■ What is required
Every line of the records below from the line with "O 9.673 7.831 12.716" up to and including the line with "O 3.495 8.116 18.365" must be reproduced exactly, and no line outside that range.

■ Provided data
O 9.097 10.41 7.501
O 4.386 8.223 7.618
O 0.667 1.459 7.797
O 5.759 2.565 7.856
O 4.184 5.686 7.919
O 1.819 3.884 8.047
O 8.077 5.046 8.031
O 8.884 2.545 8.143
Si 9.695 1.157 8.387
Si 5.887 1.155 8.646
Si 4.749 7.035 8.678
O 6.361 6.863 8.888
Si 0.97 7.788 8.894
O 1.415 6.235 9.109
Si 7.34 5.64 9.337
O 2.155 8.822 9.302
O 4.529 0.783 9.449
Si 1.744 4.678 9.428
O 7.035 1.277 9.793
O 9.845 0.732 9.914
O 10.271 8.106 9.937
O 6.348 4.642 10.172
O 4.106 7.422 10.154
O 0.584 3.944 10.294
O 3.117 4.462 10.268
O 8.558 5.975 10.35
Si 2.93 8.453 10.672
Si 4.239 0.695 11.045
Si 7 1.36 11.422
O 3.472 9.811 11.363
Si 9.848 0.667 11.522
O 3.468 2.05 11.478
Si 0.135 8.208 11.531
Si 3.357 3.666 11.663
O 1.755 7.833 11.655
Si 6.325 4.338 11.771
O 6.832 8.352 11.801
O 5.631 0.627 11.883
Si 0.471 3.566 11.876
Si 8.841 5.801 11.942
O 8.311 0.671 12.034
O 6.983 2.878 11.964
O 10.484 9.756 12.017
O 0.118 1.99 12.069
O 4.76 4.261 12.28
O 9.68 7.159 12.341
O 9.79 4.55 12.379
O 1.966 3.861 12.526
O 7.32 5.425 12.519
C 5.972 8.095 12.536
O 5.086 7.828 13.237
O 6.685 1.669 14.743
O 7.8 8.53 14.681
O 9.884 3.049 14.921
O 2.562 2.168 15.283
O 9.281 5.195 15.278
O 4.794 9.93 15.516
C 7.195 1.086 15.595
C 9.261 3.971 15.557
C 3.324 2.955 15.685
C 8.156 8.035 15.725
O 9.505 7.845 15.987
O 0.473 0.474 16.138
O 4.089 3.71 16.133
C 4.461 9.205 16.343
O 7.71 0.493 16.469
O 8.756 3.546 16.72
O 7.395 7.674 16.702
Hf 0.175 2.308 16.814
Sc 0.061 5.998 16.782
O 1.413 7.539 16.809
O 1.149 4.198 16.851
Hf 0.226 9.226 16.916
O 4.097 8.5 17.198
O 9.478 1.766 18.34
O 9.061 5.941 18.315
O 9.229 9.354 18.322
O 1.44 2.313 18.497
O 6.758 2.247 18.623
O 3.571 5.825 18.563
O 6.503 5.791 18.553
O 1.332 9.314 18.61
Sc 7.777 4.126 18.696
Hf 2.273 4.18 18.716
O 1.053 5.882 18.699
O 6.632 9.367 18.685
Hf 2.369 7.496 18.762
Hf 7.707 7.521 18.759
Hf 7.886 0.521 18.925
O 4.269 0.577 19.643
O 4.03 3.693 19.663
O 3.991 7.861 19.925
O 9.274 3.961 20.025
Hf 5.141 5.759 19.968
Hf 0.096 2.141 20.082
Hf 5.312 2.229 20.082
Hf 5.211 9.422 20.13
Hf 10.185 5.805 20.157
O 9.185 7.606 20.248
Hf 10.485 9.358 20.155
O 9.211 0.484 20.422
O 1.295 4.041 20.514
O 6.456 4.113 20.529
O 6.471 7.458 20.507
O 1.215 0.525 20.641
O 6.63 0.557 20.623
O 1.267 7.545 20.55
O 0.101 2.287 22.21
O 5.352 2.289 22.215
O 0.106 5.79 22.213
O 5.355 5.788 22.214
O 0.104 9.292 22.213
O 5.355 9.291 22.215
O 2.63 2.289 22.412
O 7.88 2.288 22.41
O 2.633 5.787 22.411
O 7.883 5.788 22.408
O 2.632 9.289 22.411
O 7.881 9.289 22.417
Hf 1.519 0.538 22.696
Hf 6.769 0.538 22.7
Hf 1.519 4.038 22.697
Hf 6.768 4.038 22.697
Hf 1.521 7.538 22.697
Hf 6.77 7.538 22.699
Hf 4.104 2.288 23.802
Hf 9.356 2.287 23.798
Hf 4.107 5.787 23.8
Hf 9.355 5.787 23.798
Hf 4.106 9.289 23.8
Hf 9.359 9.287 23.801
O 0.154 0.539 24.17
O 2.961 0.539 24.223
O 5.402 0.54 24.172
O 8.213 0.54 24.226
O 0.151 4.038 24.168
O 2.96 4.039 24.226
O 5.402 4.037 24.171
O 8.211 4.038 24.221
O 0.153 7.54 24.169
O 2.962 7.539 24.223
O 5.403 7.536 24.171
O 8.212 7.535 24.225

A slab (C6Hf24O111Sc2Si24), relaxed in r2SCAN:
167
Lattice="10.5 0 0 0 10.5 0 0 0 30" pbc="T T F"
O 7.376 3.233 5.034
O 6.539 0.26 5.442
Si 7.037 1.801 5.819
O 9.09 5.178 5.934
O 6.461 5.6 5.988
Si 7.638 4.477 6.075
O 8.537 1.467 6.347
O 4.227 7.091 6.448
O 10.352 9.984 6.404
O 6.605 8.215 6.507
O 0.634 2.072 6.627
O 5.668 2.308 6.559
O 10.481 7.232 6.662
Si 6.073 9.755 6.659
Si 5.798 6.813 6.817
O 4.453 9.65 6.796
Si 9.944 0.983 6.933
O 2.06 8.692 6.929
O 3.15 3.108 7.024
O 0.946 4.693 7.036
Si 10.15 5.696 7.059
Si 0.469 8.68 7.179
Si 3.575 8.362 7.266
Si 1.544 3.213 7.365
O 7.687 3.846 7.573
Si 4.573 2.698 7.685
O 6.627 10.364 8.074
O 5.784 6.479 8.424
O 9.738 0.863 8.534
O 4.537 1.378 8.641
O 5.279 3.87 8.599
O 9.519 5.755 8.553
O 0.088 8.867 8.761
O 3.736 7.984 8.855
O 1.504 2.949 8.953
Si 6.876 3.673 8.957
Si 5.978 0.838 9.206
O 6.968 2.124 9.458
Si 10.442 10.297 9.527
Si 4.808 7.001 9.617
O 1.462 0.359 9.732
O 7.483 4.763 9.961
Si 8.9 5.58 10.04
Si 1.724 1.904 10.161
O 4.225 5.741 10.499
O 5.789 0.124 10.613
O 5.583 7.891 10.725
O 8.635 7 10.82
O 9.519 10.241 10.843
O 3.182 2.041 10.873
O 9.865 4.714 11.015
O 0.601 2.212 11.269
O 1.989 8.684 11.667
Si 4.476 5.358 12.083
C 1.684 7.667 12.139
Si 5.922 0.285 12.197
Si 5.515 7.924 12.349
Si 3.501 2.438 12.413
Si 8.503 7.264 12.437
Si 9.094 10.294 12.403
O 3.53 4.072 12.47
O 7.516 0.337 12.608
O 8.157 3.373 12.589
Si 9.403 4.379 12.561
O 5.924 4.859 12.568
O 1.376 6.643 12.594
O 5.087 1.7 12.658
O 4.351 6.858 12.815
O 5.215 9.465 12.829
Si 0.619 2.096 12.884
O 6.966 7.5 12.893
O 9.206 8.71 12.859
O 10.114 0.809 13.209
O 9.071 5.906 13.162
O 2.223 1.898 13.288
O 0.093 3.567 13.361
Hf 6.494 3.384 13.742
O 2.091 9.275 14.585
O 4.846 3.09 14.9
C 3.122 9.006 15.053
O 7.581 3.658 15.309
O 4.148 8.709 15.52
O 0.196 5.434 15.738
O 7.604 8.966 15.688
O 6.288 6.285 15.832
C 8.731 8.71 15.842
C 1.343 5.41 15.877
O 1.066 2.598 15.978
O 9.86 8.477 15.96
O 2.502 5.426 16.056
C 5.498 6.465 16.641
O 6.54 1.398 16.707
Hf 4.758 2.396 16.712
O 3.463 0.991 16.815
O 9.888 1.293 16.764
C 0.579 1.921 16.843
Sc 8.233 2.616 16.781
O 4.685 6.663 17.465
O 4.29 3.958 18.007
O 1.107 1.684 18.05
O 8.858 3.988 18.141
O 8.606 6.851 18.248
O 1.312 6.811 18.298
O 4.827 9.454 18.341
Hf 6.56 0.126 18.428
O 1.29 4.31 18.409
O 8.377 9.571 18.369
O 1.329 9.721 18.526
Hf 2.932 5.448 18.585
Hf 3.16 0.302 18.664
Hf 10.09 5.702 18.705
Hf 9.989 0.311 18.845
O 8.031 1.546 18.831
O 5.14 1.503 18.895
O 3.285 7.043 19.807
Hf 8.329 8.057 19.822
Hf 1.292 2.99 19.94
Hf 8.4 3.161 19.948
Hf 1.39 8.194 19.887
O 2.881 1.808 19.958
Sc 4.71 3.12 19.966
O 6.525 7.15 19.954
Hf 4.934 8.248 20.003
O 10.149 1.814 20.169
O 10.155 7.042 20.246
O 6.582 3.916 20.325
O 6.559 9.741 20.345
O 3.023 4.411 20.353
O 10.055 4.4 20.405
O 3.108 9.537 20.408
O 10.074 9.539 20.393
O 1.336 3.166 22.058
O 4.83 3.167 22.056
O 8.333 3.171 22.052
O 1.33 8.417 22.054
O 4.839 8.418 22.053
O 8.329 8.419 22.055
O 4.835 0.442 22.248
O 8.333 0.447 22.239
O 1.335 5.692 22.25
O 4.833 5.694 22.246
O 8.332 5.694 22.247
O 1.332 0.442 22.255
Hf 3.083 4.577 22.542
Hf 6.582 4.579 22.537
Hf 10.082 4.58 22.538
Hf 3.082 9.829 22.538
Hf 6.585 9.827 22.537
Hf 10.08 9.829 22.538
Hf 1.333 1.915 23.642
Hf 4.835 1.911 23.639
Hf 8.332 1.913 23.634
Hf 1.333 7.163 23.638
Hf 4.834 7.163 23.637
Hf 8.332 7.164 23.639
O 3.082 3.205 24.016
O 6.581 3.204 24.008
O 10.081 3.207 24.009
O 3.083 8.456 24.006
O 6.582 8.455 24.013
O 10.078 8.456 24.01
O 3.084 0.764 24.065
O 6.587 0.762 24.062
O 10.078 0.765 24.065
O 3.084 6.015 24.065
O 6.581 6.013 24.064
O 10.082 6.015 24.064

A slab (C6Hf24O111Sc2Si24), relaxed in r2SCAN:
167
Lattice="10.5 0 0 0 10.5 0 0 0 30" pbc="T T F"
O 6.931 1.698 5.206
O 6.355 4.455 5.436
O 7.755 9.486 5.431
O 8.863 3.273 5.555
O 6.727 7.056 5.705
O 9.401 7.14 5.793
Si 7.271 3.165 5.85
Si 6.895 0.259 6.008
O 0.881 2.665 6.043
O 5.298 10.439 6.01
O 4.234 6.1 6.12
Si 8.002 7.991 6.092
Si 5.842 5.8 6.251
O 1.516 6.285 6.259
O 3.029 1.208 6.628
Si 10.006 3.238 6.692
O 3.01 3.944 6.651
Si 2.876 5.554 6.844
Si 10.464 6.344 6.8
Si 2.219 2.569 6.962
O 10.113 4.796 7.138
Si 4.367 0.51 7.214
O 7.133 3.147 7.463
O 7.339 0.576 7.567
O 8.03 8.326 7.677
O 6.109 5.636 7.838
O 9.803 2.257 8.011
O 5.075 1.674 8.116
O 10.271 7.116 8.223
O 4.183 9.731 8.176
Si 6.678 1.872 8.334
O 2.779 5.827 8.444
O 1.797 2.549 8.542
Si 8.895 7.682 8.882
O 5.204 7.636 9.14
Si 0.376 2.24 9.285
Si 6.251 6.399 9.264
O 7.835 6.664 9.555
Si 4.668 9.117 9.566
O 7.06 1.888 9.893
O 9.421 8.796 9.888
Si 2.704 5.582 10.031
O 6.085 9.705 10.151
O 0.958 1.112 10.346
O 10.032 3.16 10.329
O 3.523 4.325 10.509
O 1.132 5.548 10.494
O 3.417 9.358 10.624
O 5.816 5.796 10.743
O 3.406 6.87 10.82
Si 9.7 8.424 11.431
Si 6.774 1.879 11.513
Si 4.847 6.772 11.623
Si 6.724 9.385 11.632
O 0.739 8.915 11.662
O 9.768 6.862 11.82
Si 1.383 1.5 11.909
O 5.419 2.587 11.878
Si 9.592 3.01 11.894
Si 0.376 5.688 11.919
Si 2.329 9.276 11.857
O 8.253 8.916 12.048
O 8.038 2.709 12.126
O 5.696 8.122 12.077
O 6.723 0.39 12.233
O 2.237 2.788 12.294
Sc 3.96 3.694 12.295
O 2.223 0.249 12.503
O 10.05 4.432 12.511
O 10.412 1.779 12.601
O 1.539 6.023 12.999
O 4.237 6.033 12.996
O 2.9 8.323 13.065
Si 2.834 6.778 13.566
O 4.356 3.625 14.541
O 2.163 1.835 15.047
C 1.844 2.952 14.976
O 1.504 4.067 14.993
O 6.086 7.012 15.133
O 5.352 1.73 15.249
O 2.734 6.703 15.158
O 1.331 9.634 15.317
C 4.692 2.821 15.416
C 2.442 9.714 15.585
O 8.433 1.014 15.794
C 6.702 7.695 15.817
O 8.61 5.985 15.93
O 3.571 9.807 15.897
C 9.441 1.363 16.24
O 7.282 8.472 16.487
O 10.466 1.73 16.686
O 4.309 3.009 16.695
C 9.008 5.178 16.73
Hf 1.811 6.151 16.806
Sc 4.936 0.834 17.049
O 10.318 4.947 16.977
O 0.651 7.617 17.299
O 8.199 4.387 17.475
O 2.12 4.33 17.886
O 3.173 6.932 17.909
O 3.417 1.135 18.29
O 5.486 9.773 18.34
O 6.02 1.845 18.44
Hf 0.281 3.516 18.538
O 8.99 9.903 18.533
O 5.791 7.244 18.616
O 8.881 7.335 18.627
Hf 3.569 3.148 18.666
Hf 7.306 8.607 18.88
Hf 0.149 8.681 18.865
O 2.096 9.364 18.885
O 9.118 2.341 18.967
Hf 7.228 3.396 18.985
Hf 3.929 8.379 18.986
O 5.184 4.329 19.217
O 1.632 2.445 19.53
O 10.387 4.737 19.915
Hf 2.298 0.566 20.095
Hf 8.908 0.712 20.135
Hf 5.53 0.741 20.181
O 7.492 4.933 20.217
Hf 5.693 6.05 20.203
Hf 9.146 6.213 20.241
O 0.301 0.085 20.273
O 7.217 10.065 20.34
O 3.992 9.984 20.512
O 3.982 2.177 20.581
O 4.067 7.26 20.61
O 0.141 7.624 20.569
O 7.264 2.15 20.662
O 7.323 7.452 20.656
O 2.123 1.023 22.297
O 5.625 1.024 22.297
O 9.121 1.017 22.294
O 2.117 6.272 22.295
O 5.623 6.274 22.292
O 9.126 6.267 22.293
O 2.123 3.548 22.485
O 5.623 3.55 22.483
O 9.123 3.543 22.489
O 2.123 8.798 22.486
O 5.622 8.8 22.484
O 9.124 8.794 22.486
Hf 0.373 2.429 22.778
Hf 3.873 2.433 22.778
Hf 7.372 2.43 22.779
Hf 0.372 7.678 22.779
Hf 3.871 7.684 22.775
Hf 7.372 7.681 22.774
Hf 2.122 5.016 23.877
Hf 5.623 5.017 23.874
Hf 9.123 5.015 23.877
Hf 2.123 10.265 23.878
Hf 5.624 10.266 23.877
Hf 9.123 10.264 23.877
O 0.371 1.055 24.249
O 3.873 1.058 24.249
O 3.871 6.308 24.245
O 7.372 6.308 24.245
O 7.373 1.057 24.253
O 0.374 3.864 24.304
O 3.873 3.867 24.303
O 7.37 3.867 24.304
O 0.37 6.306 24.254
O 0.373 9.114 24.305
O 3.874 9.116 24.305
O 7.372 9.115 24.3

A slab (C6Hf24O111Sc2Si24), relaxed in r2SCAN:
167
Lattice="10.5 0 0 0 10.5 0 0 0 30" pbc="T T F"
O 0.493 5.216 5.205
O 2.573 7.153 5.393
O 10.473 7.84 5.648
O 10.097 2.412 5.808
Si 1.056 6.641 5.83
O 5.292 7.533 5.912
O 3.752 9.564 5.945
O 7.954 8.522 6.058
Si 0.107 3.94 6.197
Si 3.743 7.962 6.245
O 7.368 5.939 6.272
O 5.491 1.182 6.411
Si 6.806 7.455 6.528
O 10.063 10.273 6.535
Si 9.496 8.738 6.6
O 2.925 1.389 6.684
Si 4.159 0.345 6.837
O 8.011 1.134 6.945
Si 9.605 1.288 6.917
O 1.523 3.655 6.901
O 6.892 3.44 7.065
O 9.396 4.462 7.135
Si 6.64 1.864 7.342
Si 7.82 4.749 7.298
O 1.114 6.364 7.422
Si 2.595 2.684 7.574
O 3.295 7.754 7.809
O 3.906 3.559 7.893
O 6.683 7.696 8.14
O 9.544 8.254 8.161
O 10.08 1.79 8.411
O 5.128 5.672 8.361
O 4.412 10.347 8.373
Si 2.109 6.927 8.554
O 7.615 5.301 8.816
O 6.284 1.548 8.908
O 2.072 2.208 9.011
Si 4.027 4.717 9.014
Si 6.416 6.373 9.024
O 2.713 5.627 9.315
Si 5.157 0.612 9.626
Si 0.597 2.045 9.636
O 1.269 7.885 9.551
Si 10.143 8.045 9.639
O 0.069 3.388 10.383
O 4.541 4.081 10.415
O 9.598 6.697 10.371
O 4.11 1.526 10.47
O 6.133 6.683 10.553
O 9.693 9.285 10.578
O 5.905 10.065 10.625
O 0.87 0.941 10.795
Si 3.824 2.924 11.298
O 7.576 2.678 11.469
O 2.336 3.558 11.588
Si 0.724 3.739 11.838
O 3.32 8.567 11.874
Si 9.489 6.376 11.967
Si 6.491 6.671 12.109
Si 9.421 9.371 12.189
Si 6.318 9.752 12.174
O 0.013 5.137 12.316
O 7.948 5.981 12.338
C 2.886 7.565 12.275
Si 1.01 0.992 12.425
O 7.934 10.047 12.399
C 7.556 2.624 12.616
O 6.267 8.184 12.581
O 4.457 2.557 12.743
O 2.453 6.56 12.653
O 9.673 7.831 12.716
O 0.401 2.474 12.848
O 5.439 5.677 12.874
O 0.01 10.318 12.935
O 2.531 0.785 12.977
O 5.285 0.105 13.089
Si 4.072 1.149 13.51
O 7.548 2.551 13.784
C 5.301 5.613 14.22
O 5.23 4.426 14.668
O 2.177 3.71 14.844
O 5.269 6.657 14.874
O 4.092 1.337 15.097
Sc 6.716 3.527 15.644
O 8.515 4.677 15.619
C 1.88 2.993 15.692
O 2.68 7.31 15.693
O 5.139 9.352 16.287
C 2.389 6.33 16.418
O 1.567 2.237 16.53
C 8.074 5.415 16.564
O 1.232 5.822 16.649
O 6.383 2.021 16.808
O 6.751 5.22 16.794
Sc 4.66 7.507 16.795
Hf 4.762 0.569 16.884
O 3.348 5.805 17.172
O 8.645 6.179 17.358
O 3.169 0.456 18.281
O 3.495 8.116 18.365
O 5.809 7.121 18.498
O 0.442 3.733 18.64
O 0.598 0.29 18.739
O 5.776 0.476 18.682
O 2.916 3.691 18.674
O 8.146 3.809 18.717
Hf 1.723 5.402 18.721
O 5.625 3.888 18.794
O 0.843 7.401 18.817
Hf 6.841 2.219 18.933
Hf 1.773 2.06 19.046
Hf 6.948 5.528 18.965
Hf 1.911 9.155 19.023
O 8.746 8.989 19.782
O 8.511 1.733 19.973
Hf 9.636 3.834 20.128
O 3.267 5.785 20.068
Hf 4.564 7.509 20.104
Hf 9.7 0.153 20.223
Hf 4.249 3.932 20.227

■ Answer to the exercise
O 9.673 7.831 12.716
O 0.401 2.474 12.848
O 5.439 5.677 12.874
O 0.01 10.318 12.935
O 2.531 0.785 12.977
O 5.285 0.105 13.089
Si 4.072 1.149 13.51
O 7.548 2.551 13.784
C 5.301 5.613 14.22
O 5.23 4.426 14.668
O 2.177 3.71 14.844
O 5.269 6.657 14.874
O 4.092 1.337 15.097
Sc 6.716 3.527 15.644
O 8.515 4.677 15.619
C 1.88 2.993 15.692
O 2.68 7.31 15.693
O 5.139 9.352 16.287
C 2.389 6.33 16.418
O 1.567 2.237 16.53
C 8.074 5.415 16.564
O 1.232 5.822 16.649
O 6.383 2.021 16.808
O 6.751 5.22 16.794
Sc 4.66 7.507 16.795
Hf 4.762 0.569 16.884
O 3.348 5.805 17.172
O 8.645 6.179 17.358
O 3.169 0.456 18.281
O 3.495 8.116 18.365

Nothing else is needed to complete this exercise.